TASK BRIEF » The material below holds a span beginning at the line with "favourable) -1.14 eV" and ending at the line with "24. O vacancy". Quote that span exactly, both ends included, and only that span.

RAW DATA »
● ● ● ● ● ● ●

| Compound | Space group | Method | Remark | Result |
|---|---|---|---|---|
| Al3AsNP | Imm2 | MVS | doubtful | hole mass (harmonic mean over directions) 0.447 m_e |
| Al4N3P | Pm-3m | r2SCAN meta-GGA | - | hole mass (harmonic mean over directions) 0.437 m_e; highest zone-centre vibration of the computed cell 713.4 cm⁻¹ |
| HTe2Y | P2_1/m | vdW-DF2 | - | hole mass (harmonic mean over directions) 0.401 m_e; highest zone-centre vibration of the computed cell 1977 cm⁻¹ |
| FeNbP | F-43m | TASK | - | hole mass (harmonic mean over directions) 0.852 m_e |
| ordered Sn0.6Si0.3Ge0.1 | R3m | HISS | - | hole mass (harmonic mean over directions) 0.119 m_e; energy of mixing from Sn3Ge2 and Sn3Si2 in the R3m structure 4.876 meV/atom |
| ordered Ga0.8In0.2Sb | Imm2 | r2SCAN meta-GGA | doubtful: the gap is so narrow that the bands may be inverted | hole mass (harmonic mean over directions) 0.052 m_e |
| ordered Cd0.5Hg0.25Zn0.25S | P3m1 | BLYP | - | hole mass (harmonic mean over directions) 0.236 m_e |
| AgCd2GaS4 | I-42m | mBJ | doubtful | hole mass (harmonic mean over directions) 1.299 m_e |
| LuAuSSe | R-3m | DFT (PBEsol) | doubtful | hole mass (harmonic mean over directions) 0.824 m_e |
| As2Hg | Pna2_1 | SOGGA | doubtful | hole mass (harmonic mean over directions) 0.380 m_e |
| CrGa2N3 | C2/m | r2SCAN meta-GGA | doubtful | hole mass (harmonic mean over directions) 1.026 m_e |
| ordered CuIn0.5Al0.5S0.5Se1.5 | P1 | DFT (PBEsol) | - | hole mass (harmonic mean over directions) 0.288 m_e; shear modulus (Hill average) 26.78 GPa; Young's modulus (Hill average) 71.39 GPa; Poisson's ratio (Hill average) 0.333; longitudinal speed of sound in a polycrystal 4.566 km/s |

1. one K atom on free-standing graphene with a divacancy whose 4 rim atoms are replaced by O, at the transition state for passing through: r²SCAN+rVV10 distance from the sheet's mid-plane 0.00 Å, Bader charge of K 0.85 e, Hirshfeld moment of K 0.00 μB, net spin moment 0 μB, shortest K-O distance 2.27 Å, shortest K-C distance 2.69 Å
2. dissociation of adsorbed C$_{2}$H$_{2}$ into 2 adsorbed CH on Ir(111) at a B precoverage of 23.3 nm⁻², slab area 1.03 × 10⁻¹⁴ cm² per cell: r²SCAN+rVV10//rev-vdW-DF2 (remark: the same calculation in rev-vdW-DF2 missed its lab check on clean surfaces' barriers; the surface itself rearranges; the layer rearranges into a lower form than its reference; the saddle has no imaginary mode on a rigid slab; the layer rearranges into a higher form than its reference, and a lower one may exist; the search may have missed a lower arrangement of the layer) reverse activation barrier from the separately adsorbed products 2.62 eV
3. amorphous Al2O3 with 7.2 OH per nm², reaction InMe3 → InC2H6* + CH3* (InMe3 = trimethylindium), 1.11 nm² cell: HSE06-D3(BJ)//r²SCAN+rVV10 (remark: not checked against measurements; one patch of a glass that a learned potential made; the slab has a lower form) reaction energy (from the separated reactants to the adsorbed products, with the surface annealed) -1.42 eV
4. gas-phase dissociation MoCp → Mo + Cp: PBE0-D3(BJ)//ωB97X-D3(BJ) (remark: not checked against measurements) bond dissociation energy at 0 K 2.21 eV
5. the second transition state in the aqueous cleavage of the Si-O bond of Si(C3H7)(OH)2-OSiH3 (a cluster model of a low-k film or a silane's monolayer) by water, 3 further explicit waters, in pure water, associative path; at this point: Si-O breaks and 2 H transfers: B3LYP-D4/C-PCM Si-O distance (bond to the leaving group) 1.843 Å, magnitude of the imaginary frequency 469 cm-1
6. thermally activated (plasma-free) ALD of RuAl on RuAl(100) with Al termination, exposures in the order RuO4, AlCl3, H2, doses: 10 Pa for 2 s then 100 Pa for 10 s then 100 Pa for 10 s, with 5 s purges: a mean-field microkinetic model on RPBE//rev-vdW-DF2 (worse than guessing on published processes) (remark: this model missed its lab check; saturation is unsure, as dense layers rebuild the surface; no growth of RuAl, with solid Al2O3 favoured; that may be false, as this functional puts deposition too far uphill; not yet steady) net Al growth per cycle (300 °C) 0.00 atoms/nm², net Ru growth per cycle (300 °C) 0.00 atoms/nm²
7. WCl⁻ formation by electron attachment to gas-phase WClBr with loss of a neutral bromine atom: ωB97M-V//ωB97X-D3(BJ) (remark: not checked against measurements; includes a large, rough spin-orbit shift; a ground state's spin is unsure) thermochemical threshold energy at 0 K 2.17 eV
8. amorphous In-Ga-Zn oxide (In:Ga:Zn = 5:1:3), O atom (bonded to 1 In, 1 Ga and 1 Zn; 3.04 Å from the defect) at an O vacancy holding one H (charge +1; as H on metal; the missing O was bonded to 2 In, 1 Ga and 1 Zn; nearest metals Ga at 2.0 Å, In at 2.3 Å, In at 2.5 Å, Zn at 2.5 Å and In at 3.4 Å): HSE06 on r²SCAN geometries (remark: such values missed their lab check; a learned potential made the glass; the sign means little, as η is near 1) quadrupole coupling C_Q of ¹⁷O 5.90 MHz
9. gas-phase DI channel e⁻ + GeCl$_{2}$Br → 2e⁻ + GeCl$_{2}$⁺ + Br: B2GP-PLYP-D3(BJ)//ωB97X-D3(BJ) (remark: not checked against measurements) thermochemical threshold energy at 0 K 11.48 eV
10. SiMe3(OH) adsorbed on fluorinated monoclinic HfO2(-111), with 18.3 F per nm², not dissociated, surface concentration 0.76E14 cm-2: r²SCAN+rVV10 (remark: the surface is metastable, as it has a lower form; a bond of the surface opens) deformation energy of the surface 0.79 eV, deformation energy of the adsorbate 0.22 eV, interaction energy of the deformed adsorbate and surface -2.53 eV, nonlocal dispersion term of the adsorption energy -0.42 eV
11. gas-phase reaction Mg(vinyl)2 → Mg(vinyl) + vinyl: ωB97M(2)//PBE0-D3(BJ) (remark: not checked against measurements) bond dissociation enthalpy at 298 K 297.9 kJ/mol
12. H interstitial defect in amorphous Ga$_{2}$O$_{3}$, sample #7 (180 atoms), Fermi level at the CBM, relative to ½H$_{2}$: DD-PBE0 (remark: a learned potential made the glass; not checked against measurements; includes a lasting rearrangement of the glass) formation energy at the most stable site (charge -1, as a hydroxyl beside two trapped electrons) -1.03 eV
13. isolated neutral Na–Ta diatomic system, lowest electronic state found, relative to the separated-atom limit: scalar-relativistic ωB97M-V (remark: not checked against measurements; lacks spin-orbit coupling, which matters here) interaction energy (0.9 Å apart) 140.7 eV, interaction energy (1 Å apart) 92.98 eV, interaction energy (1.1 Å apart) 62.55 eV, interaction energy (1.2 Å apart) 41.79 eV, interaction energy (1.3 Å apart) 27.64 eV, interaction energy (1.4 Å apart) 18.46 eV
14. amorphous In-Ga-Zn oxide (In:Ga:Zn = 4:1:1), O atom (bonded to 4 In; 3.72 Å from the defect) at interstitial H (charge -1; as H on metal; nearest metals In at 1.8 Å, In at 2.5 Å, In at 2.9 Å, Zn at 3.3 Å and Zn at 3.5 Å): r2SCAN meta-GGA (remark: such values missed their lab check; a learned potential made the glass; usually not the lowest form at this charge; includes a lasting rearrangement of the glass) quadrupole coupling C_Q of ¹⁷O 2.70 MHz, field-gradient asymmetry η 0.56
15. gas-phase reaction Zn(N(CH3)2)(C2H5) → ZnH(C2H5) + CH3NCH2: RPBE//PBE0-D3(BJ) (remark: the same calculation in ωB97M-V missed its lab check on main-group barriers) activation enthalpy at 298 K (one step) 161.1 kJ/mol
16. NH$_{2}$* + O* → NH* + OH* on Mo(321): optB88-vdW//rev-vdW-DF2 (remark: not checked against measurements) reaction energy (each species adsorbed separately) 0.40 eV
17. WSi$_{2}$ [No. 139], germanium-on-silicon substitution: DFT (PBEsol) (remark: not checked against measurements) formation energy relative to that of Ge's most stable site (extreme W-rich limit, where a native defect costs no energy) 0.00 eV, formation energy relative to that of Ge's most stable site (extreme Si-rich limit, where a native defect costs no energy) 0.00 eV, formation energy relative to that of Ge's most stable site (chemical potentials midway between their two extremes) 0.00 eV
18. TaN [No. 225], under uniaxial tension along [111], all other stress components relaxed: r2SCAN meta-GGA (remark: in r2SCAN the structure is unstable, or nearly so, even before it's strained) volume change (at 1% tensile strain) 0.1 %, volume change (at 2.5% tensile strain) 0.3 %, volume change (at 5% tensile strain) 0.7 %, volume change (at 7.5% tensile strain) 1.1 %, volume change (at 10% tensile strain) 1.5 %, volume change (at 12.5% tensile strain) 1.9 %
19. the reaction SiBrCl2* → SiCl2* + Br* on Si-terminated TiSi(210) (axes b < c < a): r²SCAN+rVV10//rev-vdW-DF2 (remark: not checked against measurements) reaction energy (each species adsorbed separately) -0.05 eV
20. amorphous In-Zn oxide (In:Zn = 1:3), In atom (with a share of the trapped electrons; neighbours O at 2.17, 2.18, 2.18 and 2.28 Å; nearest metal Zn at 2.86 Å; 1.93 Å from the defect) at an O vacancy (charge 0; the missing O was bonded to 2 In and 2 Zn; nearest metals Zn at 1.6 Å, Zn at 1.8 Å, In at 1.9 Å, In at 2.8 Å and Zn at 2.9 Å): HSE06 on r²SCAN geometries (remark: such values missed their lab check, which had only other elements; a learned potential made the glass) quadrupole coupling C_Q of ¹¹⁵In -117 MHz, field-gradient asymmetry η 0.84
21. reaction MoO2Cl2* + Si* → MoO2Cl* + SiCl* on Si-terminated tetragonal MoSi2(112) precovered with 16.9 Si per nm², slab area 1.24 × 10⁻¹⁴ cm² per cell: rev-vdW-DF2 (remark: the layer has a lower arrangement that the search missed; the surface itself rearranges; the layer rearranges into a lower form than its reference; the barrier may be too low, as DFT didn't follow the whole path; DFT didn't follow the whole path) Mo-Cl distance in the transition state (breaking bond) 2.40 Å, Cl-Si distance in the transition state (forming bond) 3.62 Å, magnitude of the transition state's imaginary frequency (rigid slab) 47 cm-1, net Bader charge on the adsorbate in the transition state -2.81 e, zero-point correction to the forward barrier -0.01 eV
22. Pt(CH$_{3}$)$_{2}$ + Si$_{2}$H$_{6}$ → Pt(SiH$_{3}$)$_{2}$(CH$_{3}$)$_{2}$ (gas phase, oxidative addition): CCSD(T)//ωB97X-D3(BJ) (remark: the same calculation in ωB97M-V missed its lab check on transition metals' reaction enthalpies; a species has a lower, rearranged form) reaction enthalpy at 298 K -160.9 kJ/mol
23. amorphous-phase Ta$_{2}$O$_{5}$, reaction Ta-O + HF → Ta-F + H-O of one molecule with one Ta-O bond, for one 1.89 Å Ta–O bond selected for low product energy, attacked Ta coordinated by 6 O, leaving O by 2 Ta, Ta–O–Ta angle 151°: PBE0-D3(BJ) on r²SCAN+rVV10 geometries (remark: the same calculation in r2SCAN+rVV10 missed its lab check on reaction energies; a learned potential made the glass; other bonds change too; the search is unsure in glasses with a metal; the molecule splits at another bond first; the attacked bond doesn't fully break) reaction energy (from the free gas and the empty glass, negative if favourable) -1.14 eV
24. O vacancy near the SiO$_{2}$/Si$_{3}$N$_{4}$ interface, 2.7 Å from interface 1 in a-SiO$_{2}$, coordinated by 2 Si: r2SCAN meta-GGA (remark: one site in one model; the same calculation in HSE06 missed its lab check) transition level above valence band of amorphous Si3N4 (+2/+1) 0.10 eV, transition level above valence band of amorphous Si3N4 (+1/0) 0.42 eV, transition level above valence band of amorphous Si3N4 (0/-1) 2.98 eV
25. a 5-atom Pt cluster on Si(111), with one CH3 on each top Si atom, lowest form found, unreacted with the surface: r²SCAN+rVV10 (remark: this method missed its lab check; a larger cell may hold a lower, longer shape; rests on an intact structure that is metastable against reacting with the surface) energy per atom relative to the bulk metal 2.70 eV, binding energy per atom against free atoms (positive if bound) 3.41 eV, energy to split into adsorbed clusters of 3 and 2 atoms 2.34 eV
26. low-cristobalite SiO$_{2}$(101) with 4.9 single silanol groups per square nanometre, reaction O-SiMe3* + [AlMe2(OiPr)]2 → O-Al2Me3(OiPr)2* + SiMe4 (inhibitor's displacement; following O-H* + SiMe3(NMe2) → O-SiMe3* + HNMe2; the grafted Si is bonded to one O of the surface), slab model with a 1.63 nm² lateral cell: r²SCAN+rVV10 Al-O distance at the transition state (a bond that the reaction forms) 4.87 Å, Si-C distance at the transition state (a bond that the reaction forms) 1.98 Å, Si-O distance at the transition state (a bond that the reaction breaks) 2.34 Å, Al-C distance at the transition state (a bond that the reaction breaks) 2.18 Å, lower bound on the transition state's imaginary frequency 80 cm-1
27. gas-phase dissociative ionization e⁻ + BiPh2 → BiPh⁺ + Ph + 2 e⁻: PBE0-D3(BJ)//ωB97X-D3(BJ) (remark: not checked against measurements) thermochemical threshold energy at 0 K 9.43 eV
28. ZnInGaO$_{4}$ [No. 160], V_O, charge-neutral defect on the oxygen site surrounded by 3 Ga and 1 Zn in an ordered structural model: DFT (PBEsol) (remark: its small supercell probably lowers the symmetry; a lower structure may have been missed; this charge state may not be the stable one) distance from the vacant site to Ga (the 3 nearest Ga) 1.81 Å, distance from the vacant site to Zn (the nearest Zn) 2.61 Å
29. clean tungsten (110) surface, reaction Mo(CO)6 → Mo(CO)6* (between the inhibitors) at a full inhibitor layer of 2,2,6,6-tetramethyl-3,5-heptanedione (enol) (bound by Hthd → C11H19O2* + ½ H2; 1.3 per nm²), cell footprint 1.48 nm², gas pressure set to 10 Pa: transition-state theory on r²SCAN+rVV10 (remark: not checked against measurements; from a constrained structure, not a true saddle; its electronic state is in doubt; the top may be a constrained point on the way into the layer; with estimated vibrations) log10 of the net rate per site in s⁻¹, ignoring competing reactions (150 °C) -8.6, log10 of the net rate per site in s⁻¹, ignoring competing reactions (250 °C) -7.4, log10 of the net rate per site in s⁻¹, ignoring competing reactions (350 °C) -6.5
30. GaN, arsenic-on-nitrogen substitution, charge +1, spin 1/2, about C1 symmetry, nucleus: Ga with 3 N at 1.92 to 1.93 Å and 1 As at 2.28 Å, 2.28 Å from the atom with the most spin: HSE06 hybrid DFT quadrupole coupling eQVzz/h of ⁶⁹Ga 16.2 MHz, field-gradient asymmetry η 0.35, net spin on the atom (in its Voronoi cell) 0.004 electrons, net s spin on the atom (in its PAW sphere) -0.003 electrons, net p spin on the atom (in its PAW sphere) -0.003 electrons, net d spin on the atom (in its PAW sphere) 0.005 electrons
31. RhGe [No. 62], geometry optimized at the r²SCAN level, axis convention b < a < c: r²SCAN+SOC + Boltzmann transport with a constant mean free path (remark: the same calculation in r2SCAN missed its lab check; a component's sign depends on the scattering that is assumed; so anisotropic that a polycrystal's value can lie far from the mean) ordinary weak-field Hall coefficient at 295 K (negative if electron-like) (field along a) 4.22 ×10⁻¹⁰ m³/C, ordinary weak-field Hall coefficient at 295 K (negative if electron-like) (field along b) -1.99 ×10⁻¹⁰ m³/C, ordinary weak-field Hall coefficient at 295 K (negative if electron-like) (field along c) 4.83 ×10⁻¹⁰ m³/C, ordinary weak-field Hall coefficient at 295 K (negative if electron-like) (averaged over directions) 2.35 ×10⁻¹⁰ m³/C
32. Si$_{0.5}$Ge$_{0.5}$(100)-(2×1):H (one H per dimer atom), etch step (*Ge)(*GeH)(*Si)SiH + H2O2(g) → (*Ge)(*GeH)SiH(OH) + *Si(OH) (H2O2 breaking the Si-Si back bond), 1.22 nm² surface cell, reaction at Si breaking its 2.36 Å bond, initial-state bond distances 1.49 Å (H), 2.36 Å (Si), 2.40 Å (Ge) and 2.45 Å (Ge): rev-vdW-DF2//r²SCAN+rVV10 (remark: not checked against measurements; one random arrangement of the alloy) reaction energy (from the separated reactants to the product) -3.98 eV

● ● ● ● ● ● ●

ANSWER SPACE »
23. amorphous-phase Ta$_{2}$O$_{5}$, reaction Ta-O + HF → Ta-F + H-O of one molecule with one Ta-O bond, for one 1.89 Å Ta–O bond selected for low product energy, attacked Ta coordinated by 6 O, leaving O by 2 Ta, Ta–O–Ta angle 151°: PBE0-D3(BJ) on r²SCAN+rVV10 geometries (remark: the same calculation in r2SCAN+rVV10 missed its lab check on reaction energies; a learned potential made the glass; other bonds change too; the search is unsure in glasses with a metal; the molecule splits at another bond first; the attacked bond doesn't fully break) reaction energy (from the free gas and the empty glass, negative if favourable) -1.14 eV
24. O vacancy near the SiO$_{2}$/Si$_{3}$N$_{4}$ interface, 2.7 Å from interface 1 in a-SiO$_{2}$, coordinated by 2 Si: r2SCAN meta-GGA (remark: one site in one model; the same calculation in HSE06 missed its lab check) transition level above valence band of amorphous Si3N4 (+2/+1) 0.10 eV, transition level above valence band of amorphous Si3N4 (+1/0) 0.42 eV, transition level above valence band of amorphous Si3N4 (0/-1) 2.98 eV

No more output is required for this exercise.